Your assignment>
Look below. Copy each line that has "moment" in it.

Records for this task>
..............................
DFT results

At the LAK on r2SCAN geometries level, an O atom (bonded to 1 In, 1 Ga and 1 Zn; 3.79 Å from the defect) at interstitial H (charge +1; as a hydroxyl; nearest metals Ga at 2.3 Å, Ga at 2.7 Å, Zn at 2.7 Å, In at 2.8 Å and Zn at 3.0 Å) in amorphous InGaZnO4 (cooled at 270 K/ps) (remark: such values missed their lab check; a learned potential made the glass) shows a ¹⁷O quadrupolar coupling constant C_Q of 3.62 MHz.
Simulation summary

| Formula | Symmetry | System | Functional | Remark | Result |
|---|---|---|---|---|---|
| NbVSi | Pnma | (001) face, 15.7-Å-thick slab | N12 | - | WF 3.91 eV |
| ZrTi2Ru3 | P4/mmm | - | PET-MAD-S 1.6 (machine-learned potential) | - | C44 54.64 GPa; Hill-averaged Poisson ratio 0.277; polycrystalline longitudinal elastic wave velocity v<sub>l</sub> 5.316 km s⁻¹; aggregate shear-wave velocity V<sub>S</sub> 2.950 km s⁻¹; Debye temperature Θ<sub>D</sub> from the average sound velocity 391.9 K |
| Au<sub>5</sub>In<sub>9</sub>Sn | Cm | Pd replacing Au (Pd<sub>Au</sub>) (site 1 of 5), sublattice concentration 1/15 | MACE-MPA-0 (machine-learned potential) | - | substitution energy E<sub>sub</sub> -0.52 eV |
| CdHg<sub>4</sub>SSe<sub>4</sub> | I-4m2 | - | DFT (PBEsol) | without LO-TO splitting | highest optical phonon frequency at Γ 232 cm-1 |
| TiMnCoGe | F-43m | - | PBEsol+DMFT | - | maximum dynamically screened moment of a d shell in the paramagnetic state 0.086 Bohr magnetons; max. d-shell μ<sub>inst</sub> 1.783 Bohr magnetons |
| Ti3AlC | R-3m | Br substituting for C, 1 in 7 | HSE03 | - | electronic DOS in a window of about ±0.4 eV centered on the Fermi energy 0.620 states/eV per atom |
| CaAuCuGe<sub>2</sub> | I-4m2 | - | PET-OMAD-S (machine-learned potential) | - | C44 6.73 GPa; Hill-averaged Poisson ratio 0.411; polycrystalline longitudinal elastic wave velocity v<sub>l</sub> 3.551 km s⁻¹; aggregate shear-wave velocity V<sub>S</sub> 1.383 km s⁻¹; Debye temperature Θ<sub>D</sub> from the average sound velocity 176.5 K |
| Cs<sub>2</sub>Pt<sub>3</sub>Te<sub>4</sub> | Fmmm | - | r2SCAN meta-GGA | - | calculated E<sub>gap</sub> 1.23 eV |
| BaS<sub>6</sub> | C2/c | - | r2SCAN meta-GGA | - | avg. distance from Ba to its 8 NNs 3.304 Å |
| Nb<sub>8</sub>Sn<sub>3</sub>AuC<sub>4</sub> | Imm2 | - | HSE06 hybrid DFT | - | V/N 15.4 Å³/atom |
| GdO2 | C2/m | (010) surface, 7.8 Å film | HSE06 hybrid DFT | - | largest on-site spin moment 6.914 Bohr magnetons |
| Nb<sub>4</sub>Ru | P-1 | neutral H interstitial (H<sub>i</sub>), calculated in a cell of 35 atoms | HISS | - | electronic DOS in a window of about ±0.4 eV centered on the Fermi energy 0.532 states/eV per atom |
| Hf3Ti2C5 | C2/m | Ta substituting for Ti, 1 in 6 | OFR2 | doubtful: it includes the strain energy of another functional's geometry | substitution energy E<sub>sub</sub> -0.04 eV |
| BaSr<sub>3</sub>Ca<sub>4</sub>Bi<sub>4</sub>S<sub>2</sub> | Amm2 | - | r2SCAN meta-GGA | - | direction-averaged hole mass m<sub>h</sub> (harmonic mean) 0.334 m₀; alloy formation enthalpy from the I4/mmm parent compounds Sr<sub>2</sub>Ca<sub>2</sub>Bi<sub>2</sub>S and Ba<sub>2</sub>Ca<sub>2</sub>Bi<sub>2</sub>S 2.419 meV/atom |
| SrSn2Te3 | Pmc21 | (110) surface, 4.0 Å film | DFT (PBEsol) | - | VBM depth below vacuum 4.96 eV |
| TaIr<sub>7</sub> | Fm-3m | neutral Ta-on-Ir antisite (Ta<sub>Ir</sub>) (next to 10 Ir and 2 Ta), 32-atom supercell, Ir-rich conditions | r2SCAN+SOC | doubtful | energy of formation 1.62 eV |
..............................
Response box>
| TiMnCoGe | F-43m | - | PBEsol+DMFT | - | maximum dynamically screened moment of a d shell in the paramagnetic state 0.086 Bohr magnetons; max. d-shell μ<sub>inst</sub> 1.783 Bohr magnetons |
| GdO2 | C2/m | (010) surface, 7.8 Å film | HSE06 hybrid DFT | - | largest on-site spin moment 6.914 Bohr magnetons |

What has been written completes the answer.